Activity: In the entries below, find the line with "With HSE06, we" and the line with "Calculations on the"; give again those lines and every line between them, exactly.

Material supplied:

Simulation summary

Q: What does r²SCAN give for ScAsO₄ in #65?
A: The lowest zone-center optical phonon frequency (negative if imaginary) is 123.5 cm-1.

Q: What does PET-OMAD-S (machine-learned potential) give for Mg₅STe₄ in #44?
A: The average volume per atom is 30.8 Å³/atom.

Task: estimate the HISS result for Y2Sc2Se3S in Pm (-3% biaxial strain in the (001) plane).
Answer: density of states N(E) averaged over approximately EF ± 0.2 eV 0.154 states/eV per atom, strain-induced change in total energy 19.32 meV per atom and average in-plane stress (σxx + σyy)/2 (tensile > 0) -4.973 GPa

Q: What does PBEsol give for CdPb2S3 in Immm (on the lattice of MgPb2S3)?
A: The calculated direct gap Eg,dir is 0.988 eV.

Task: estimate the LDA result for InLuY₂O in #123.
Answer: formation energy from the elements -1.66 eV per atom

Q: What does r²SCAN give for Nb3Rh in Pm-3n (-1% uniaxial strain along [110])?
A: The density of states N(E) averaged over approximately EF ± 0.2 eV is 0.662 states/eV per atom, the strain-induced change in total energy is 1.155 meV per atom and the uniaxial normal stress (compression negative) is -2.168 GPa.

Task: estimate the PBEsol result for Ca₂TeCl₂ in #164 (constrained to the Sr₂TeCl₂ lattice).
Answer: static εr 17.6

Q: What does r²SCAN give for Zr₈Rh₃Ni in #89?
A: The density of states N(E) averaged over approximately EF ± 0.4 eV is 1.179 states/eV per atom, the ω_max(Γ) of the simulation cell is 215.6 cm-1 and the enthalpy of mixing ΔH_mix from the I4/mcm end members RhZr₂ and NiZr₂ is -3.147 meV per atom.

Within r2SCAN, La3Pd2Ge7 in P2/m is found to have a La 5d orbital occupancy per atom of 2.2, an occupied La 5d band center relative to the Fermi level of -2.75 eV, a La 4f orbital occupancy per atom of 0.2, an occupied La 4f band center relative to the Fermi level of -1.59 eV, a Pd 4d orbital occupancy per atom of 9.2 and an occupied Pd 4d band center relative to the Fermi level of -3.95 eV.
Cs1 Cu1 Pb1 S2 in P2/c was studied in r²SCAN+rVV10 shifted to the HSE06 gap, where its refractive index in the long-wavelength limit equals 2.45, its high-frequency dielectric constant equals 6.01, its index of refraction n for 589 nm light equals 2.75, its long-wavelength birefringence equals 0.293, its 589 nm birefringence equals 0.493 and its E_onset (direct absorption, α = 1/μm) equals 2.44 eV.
...
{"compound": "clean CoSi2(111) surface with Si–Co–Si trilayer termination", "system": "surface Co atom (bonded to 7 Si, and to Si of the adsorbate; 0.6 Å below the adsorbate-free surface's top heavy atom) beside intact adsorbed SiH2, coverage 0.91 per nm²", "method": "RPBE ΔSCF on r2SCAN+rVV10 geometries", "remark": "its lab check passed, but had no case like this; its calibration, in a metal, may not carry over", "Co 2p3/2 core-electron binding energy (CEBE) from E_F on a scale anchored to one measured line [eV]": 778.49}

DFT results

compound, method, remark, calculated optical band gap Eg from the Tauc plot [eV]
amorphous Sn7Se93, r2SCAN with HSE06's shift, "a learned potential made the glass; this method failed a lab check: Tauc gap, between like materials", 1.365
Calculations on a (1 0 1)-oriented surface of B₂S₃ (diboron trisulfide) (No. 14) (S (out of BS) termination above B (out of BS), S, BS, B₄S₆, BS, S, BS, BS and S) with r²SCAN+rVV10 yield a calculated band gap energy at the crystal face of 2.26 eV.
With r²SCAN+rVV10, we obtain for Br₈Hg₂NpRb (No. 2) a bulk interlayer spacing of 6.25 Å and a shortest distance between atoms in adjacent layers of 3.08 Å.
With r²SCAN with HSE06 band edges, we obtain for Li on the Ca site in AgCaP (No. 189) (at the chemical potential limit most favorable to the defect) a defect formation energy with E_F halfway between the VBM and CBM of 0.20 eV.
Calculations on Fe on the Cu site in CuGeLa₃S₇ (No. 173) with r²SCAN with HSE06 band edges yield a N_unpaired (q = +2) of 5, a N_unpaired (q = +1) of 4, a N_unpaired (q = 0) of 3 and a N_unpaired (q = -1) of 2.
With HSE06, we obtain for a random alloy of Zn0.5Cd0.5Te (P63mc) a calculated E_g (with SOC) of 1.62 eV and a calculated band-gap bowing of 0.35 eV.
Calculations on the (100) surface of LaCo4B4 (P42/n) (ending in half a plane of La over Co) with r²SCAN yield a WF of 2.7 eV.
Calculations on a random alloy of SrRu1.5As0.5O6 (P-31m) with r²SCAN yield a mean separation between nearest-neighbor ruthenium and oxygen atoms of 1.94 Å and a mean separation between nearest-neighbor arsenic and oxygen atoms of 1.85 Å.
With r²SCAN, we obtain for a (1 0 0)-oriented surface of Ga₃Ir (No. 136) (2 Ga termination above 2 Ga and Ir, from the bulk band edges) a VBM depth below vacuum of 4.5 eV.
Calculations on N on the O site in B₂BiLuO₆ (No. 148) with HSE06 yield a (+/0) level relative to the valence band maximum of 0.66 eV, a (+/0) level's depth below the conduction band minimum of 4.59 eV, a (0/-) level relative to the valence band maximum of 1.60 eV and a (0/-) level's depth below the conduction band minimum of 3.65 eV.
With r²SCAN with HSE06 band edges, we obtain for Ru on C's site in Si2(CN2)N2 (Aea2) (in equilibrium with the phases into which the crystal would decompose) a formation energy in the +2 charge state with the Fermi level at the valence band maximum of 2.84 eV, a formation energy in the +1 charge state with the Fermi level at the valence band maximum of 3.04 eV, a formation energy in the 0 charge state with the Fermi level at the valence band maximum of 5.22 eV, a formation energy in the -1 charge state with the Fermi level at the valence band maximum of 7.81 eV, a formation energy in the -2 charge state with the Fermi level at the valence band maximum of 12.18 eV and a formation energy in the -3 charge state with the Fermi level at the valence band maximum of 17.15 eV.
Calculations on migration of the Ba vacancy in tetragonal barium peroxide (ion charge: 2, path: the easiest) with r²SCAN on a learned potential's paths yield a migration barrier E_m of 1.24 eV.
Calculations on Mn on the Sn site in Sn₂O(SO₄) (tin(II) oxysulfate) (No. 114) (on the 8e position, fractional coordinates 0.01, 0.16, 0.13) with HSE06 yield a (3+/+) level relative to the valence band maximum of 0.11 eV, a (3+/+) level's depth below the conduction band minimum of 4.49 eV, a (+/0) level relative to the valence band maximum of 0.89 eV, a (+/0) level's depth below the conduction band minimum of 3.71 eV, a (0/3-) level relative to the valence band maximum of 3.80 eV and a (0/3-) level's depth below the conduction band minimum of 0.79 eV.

Response to the exercise:
With HSE06, we obtain for a random alloy of Zn0.5Cd0.5Te (P63mc) a calculated E_g (with SOC) of 1.62 eV and a calculated band-gap bowing of 0.35 eV.
Calculations on the (100) surface of LaCo4B4 (P42/n) (ending in half a plane of La over Co) with r²SCAN yield a WF of 2.7 eV.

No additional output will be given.